TASK: Each line of the records that holds "relaxed" should be shown in full.

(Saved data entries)
----
H 2.874 6.911 24.028
Al 0.098 4.009 24.082
O 7.644 7.138 24.107
O 5.464 9.242 24.285
O 4.109 3.55 24.428
O 3.086 7.791 24.402
O 2.141 0.55 24.708
Al 5.759 2.65 24.787
Al 1.03 8.448 24.78
O 5.139 0.946 24.93
O 7.578 1.937 24.878
O 6.711 4.59 24.861
O 1.007 5.214 24.987
O 10.331 7.723 25.01
O 0.563 2.63 25.097
Al 0.434 0.786 25.237
Al 6.661 8.235 25.16

A periodic cell (Al52Ga30HIn10O158Zn20, charge +1), relaxed in r2SCAN:
271
Lattice="11 0 0 0 11 0 0 0 25.3497" pbc="T T T"
O 7.871 9.383 0.232
Ga 8.31 3.883 0.302
O 0.257 9.871 0.301
In 2.452 3.868 0.521
O 5.527 7.147 0.605
Zn 3.563 0.643 0.695
Zn 7.611 0.355 0.774
Ga 5.499 5.211 0.992
Ga 3.411 7.317 1.016
Ga 9.573 9.069 0.961
O 5.798 3.188 1.235
O 3.645 5.444 1.184
O 8.919 5.43 1.228
In 10.96 6.152 1.25
O 1.497 7.694 1.181
O 2.981 2.241 1.705
O 8.913 2.776 1.668
O 3.274 10.046 1.715
O 0.337 0.924 1.821
Zn 10.861 2.8 1.785
Zn 1.415 9.694 1.922
O 6.266 0.34 2.194
O 8.97 10.531 2.162
O 0.785 4.41 2.315
O 9.852 7.768 2.339
Ga 6.023 2.077 2.646
O 5.98 5.521 2.809
Zn 8.277 6.407 2.808
O 3.918 7.785 2.791
O 7.205 8.005 3.01
Ga 10.262 0.324 3.236
Zn 8.645 3.685 3.315
Ga 5.601 7.285 3.397
Ga 3.832 9.812 3.444
Ga 2.819 1.974 3.488
In 7.268 10.002 3.495
O 0.37 9.782 3.626
O 0.932 6.674 3.844
O 4.636 2.525 3.882
Zn 4.77 4.559 3.927
O 7.252 2.442 3.979
Ga 10.698 8.028 3.977
O 2.858 0.296 4.128
Ga 1.26 4.774 4.079
O 10.003 1.855 4.3
O 8.69 5.247 4.341
Zn 2.764 7.106 4.342
O 5.401 9.713 4.391
O 1.747 2.921 4.592
O 3.096 5.191 4.68
O 8.69 10.671 4.913
O 2.941 8.875 5.051
Zn 1.601 10.315 5.147
Ga 8.308 1.513 5.232
O 5.171 7.205 5.208
Ga 5.503 2.433 5.575
O 5.902 4.25 5.634
O 10.01 7.968 5.645
O 0.514 4.682 5.826
Zn 10.697 2.892 5.888

O 0.399 10.289 8.226
O 5.194 0.178 8.434
O 7.838 1.337 8.392
O 3.38 8.829 8.798
Si 10.381 8.952 9.039
Si 8.965 5.184 9.209
O 7.865 6.387 9.288
O 2.898 0.873 9.391
Si 2.256 2.376 9.446
Si 3.988 10.201 9.44
O 8.394 3.705 9.535
Si 7.582 2.301 9.683
O 5.26 5.273 9.723
O 8.9 8.835 9.717
O 6.043 2.748 10.061
O 3.44 3.316 10.092
Si 7.901 7.672 10.255
O 0.875 8.864 10.304
O 10.046 5.607 10.395
O 6.459 8.34 10.394
O 1.048 2.369 10.478
Si 4.907 3.848 10.454
O 8.067 1.33 10.862
O 4.491 9.847 10.964
Si 5.436 8.67 11.59
O 8.336 7.074 11.718
Si 0.404 9.017 11.849
Be 0.835 1.986 11.911
Si 9.728 6.214 11.895
O 4.594 7.317 11.919
O 4.908 4.422 11.978
O 9.614 9.991 12.084
Si 8.858 0.976 12.205
O 0.248 7.454 12.363
O 9.942 2.049 12.574
Si 4.448 5.843 12.652
O 1.593 9.541 12.793
O 6.254 9.147 12.94
O 2.882 5.732 13.05
O 1.851 1.657 13.078
O 9.736 5.162 13.08
O 7.681 0.877 13.367
Be 1.427 0.334 13.629
O 5.32 5.982 13.991
Si 7.062 10.026 14.045
Ac 1.778 3.823 14.186
Ac 2.123 7.601 14.43
O 8.464 9.422 14.734
O 0.783 10.388 15.095
O 6.843 4.057 15.343
O 0.94 5.834 15.294
O 6.065 10.435 15.256
Ac 9.101 5.249 15.438
O 10.274 3.166 15.553
Si 9.789 9.808 15.627
O 3.731 3.655 15.811
Hf 5.314 5.267 15.814
O 3.386 9.614 16.023
O 10.276 8.312 16.122
O 3.775 6.777 16.257
Be 4.842 10.237 16.296
Be 2.026 10.348 16.407
Ac 7.019 2.038 16.453
O 6.792 6.567 16.505
O 9.366 0.484 16.729
O 1.939 1.26 17.193
O 4.811 1.15 17.256
Hf 0.052 2.337 17.272
Hf 3.53 2.795 17.616
O 5.344 9.23 17.607
O 8.832 3.408 17.734
O 1.602 3.7 17.73
O 5.337 3.976 17.699
Hf 3.504 8.062 17.699
O 1.636 9.331 17.69
Hf 6.789 7.748 18.089
Hf 0.113 7.891 18.07
O 8.631 8.675 18.072
O 10.055 5.979 18.393
O 1.952 6.901 18.548
O 4.896 6.901 18.713
O 7.097 0.955 18.812
O 10.427 1.055 19.113
Hf 5.219 0.114 19.193
Hf 1.547 5.039 19.194
O 7.278 6.16 19.22
Hf 8.707 10.341 19.244
Hf 1.81 0.172 19.273
Hf 8.69 4.672 19.279
Hf 5.435 5.079 19.343
O 3.466 1.36 19.403
O 3.447 4.197 19.537
O 3.493 9.268 19.622
O 6.947 3.748 19.849
O 0.031 9.04 19.76
O 6.837 9.136 19.805
O 10.497 3.893 19.858
O 1.72 5.06 21.405
O 5.219 5.059 21.405
O 8.722 5.065 21.412
O 1.711 10.31 21.392
O 5.216 10.308 21.391
O 8.714 10.312 21.392
O 1.715 2.534 21.597
O 5.218 2.533 21.594
O 8.717 2.537 21.6
O 1.72 7.781 21.589
O 5.218 7.779 21.59
O 8.719 7.783 21.598
Hf 3.467 3.648 21.886
Hf 6.967 3.651 21.891
Hf 10.468 3.651 21.893
Hf 3.469 8.897 21.872
Hf 6.967 8.896 21.876
Hf 10.47 8.899 21.874
Hf 1.714 1.058 22.98
Hf 5.216 1.058 22.979
Hf 8.715 1.059 22.981
Hf 1.721 6.314 22.987
Hf 5.218 6.312 22.988
Hf 8.721 6.316 22.994
O 3.466 10.265 23.343
O 6.964 10.264 23.348
O 10.463 10.264 23.349
O 3.466 2.206 23.409
O 6.964 2.206 23.413
O 10.465 2.205 23.415
O 3.471 5.017 23.36
O 6.969 5.017 23.366
O 10.476 5.018 23.369
O 3.469 7.462 23.408
O 6.967 7.46 23.409
O 10.473 7.462 23.408

A slab (Ac4Be4Hf24O106Si24), relaxed in r2SCAN:
162
Lattice="10.5 0 0 0 10.5 0 0 0 29" pbc="T T F"
O 8.124 0.929 5.365
O 7.974 6.078 5.508
O 0.269 1.223 5.637
O 9.106 3.44 5.565
O 7.489 8.835 5.582
O 5.513 0.102 5.678
Si 9.298 1.867 6.003
Si 7.098 10.354 6.026
O 2.879 0.58 6.177
O 4.642 2.486 6.269
Si 8.251 4.642 6.287
O 5.643 7.14 6.302
Si 7.268 7.373 6.262
O 1.047 9.253 6.441
O 6.774 4.021 6.487
O 4.247 4.987 6.524
Si 1.318 0.357 6.557
Si 4.408 0.924 6.561
O 2.831 7.26 6.621
Si 4.265 6.544 6.944
Si 5.257 3.793 6.956
Si 1.547 7.996 7.347
O 7.22 0.104 7.638
O 9.171 1.807 7.623
O 0.276 7.023 7.63
O 9.016 5.047 7.676
O 8.074 7.434 7.695
O 1.049 0.831 8.094
O 4.71 0.629 8.151
Si 9.333 6.546 8.25
O 5.75 8.758 8.455
O 5.366 3.629 8.568
O 4.401 6.579 8.566
Si 6.03 10.327 8.692
Si 10.263 1.562 8.775
O 2.059 8.61 8.755
O 2.837 3.448 9.128
O 0.167 3.032 9.234
Si 5.13 7.702 9.438
Si 4.318 3.646 9.811
O 8.991 6.511 9.858
O 9.905 0.517 9.974
Si 1.46 3.567 10.029
O 6.474 0.087 10.195
O 1.104 5.138 10.293
O 6.377 7.205 10.274
Si 2.43 8.525 10.341
O 4.106 8.418 10.549
O 4.5 5.06 10.664
Si 7.73 6.579 10.877
O 1.815 9.902 10.922
O 4.692 2.602 11.018
Si 0.277 10.357 11.193
O 1.683 2.706 11.324
O 2.032 7.281 11.268
O 7.08 5.235 11.528
O 9.966 9.019 11.632
Si 1.243 5.907 11.722
Si 5.467 5.406 11.926
O 8.014 7.597 12.116
O 10.341 6.501 12.279
Be 4.82 8.257 12.256
O 0.081 0.853 12.383
Ac 7.313 10.436 12.364
Si 4.795 2.742 12.646
Be 1.791 3.249 12.719
O 5.016 6.778 12.656
Si 9.549 7.828 12.668
O 1.768 4.867 12.816
O 5.225 9.459 12.993
O 5.291 4.268 13.076
O 5.958 1.778 13.227
O 3.394 2.538 13.417
Si 0.114 1.158 13.986
O 1 2.561 14
O 9.372 8.334 14.181
O 9.03 1.333 14.27
O 9.19 5.604 14.542
O 1.677 6.993 14.647
O 0.893 10.401 14.704
Be 2.418 2.862 14.753
Ac 7.822 3.42 14.957
Ac 4.507 0.609 15.141
O 2.468 4.358 15.39
Hf 0.556 5.368 15.372
Ac 4.484 6.361 15.37
Hf 8.264 7.064 15.646
O 6.553 8.327 15.627
Hf 1.033 8.587 15.636
O 6.844 5.654 15.841
O 2.794 1.96 15.95
O 5.77 2.618 16.087
O 9.945 3.662 16.079
O 10.299 7.049 16.396
O 2.89 8.567 16.387
Hf 2.662 3.454 17.291
O 7.629 0.108 17.404
O 4.312 4.827 17.385
O 4.819 10.265 17.363
O 1.072 4.878 17.47
Hf 6.427 9.019 17.528
O 0.281 9.478 17.533
O 8.295 8.038 17.632
O 7.92 2.979 17.835
Be 3.382 8.097 17.767
O 4.903 7.526 17.906
Hf 5.89 3.345 17.975
O 1.219 2.182 18.11
Hf 9.917 3.352 18.061
O 4.018 2.384 18.356
Si 9.645 8.588 18.38
O 2.61 7.193 18.757
Hf 0.786 0.486 19.053
Hf 4.505 0.626 19.148
Hf 7.846 0.973 19.13
Hf 4.327 5.921 19.145
Hf 1.012 5.96 19.196
O 10.241 7.415 19.229
O 9.682 1.753 19.332
O 6.127 1.922 19.412
O 5.936 4.757 19.485
O 9.434 9.797 19.518
O 2.64 10.253 19.484
O 9.93 4.621 19.552
O 2.712 4.68 19.584
O 6.203 9.829 19.56
O 0.909 0.586 21.247
O 4.408 0.593 21.243
O 7.909 0.593 21.245
O 4.409 5.844 21.248
O 0.912 5.836 21.25
O 7.908 5.845 21.25
O 0.911 3.31 21.441
O 4.41 3.318 21.444
O 7.913 3.319 21.438
O 0.909 8.56 21.431
O 4.41 8.566 21.445
O 7.909 8.567 21.444
Hf 2.659 4.431 21.733
Hf 6.161 4.435 21.729
Hf 9.663 4.433 21.732
Hf 2.658 9.68 21.725
Hf 6.159 9.683 21.73
Hf 9.66 9.682 21.726
Hf 0.909 1.842 22.831
Hf 4.408 1.845 22.829
Hf 7.91 1.849 22.828
Hf 0.909 7.097 22.83
Hf 4.409 7.095 22.834
Hf 7.909 7.098 22.835
O 2.658 0.55 23.197
O 6.156 0.555 23.2
O 9.658 0.552 23.198
O 2.662 5.802 23.204
O 6.157 5.804 23.203
O 9.66 5.804 23.203
O 2.657 2.992 23.261
O 6.162 2.995 23.253
O 9.66 2.994 23.258
O 2.654 8.245 23.256
O 6.16 8.246 23.262
O 9.663 8.247 23.254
----
RESPONSE AREA:
A periodic cell (Al52Ga30HIn10O158Zn20, charge +1), relaxed in r2SCAN:
A slab (Ac4Be4Hf24O106Si24), relaxed in r2SCAN:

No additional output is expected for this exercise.